WHAT TO WORK ON >>
Which lines of the data contain the string "coupling"? Copy every one of them.

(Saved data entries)
We ran r2SCAN+rVV10 shifted to the HSE06 gap on SrMg₂Bi₂ (P-3m1, No. 164) and found that its no(589 nm) is 4.09 and its refractive index n in the crystallographic c direction at λ = 589 nm is 4.11.

When Ni₂P₂Se₃S₃ (P1, No. 1) is calculated with r2SCAN+rVV10, the hole effective mass mh* at 6° to the [10−1] axis is 1.8 m_0, the effective mass of holes at 6° to the ac-plane normal is 3.0 m_0 and the hole effective mass mh* at 7° to the [101] axis is 5.5 m_0.

When Ra₅HO₄ (C2/m, No. 12) is calculated with r²SCAN, the lightness in the CIE L*a*b* color space is 28, the color coordinate a* is -5, the CIELAB b* (+ yellow, − blue) is -13 and the CIELAB chroma C* is 14.

When VCoRhIr (Pmmm, No. 47) is calculated with r²SCAN, the second-order elastic constant C44 is 222 GPa, the second-order elastic constant C55 is 184 GPa and the second-order elastic constant C66 is 188 GPa.

We ran r²SCAN on NbAuZn2 (P4/mmm) and found that its Nb-site Vzz is 7.20 ×10²¹ V/m², its electric field gradient asymmetry η at the niobium nucleus is 0.00, its magnitude of the Nb quadrupole coupling constant is 55.7 MHz, its position of the highest-frequency peak in the niobium NQR spectrum is 9.29 MHz, its Zn-site Vzz is -2.07 ×10²¹ V/m² and its electric field gradient asymmetry η at the zinc nucleus is 0.00.

We ran r²SCAN on BaPd₄Ag₈ (I4/mmm, No. 139) and found that its small-sphere absorption in water over the 400–700 nm range is 26 μm²/μm³ and its small-sphere absorption in water over the 700–1350 nm range is 5.7 μm²/μm³.

We ran r2SCAN+rVV10 on C₃₂H₂₆O₆ (P-1, No. 2) and found that its per-atom electron population of the occupied C(2p) states is 2.7, its occupied C 2p band centre relative to the VBM is -5.08 eV, its per-atom electron population of the occupied H(1s) states is 0.7, its occupied H 1s band centre relative to the VBM is -5.57 eV, its per-atom electron population of the occupied O(2p) states is 4.3 and its occupied O 2p band centre relative to the VBM is -4.15 eV.

When CaLa₅Zn₆ (Cmmm, No. 65) is calculated with r²SCAN, the per-atom electron population of the occupied La(5d) states is 2.8, the barycentre of the filled part of the La 5d band referenced to the Fermi energy is -1.59 eV, the per-atom electron population of the occupied La(4f) states is 0.2, the barycentre of the filled part of the La 4f band referenced to the Fermi energy is -0.92 eV, the per-atom electron population of the occupied Zn(3d) states is 9.9 and the barycentre of the filled part of the Zn 3d band referenced to the Fermi energy is -7.20 eV.

When BaAu₂Al₃ (C2/m, No. 12) is calculated with r²SCAN, the formation energy is -0.57 eV per atom.

We ran HSE on Sr₂OsN₂ (C2/m, No. 12) and found that its computed Eg^dir is 0.39 eV, its computed Eg (with SOC) is 0.23 eV and its computed min. direct gap (incl. SOC) is 0.42 eV.

When Sr₂Pd₄Sn₃Si (P-4m2, No. 115) is calculated with r²SCAN, the reflectivity (450 nm) is 50 %, the reflectivity (550 nm) is 66 %, the reflectivity (633 nm) is 72 % and the reflectivity (650 nm) is 73 %.

When Sc₂InGe (P2₁/m, No. 11) is calculated with r²SCAN, the mean interband ε″ (800–2500 nm) is 21.

We ran r2SCAN+rVV10 on GdDyBr₆ (C2, No. 5) and found that its total magnetic moment without the Dy 4f contribution is 7 μB per formula unit and its net magnetisation with the 4f moments on Dy omitted is 0.29 T.

When Sc₃NiIr₂Sn₃ (P-62m, No. 189) is calculated with r²SCAN, the reflection dip wavelength λ_dip is 530 nm and the reflectance at the dip is 45 %.

When Li₂CuBrCl₂ (Cmc2₁, No. 36) is calculated with r2SCAN with spin–orbit coupling, the VB spin splitting is 10 meV and the conduction-band spin splitting Δc is 0.00 meV.

We ran r2SCAN+U on In2CrF5 (P-1) and found that its modulus of rigidity (G) is 8.5 GPa, its Young's modulus E is 20.9 GPa, its ν is 0.23, its density is 4.73 g/cm3, its bulk modulus is 4.2 GPa and its AU is 16.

RESULT >>
We ran r²SCAN on NbAuZn2 (P4/mmm) and found that its Nb-site Vzz is 7.20 ×10²¹ V/m², its electric field gradient asymmetry η at the niobium nucleus is 0.00, its magnitude of the Nb quadrupole coupling constant is 55.7 MHz, its position of the highest-frequency peak in the niobium NQR spectrum is 9.29 MHz, its Zn-site Vzz is -2.07 ×10²¹ V/m² and its electric field gradient asymmetry η at the zinc nucleus is 0.00.
When Li₂CuBrCl₂ (Cmc2₁, No. 36) is calculated with r2SCAN with spin–orbit coupling, the VB spin splitting is 10 meV and the conduction-band spin splitting Δc is 0.00 meV.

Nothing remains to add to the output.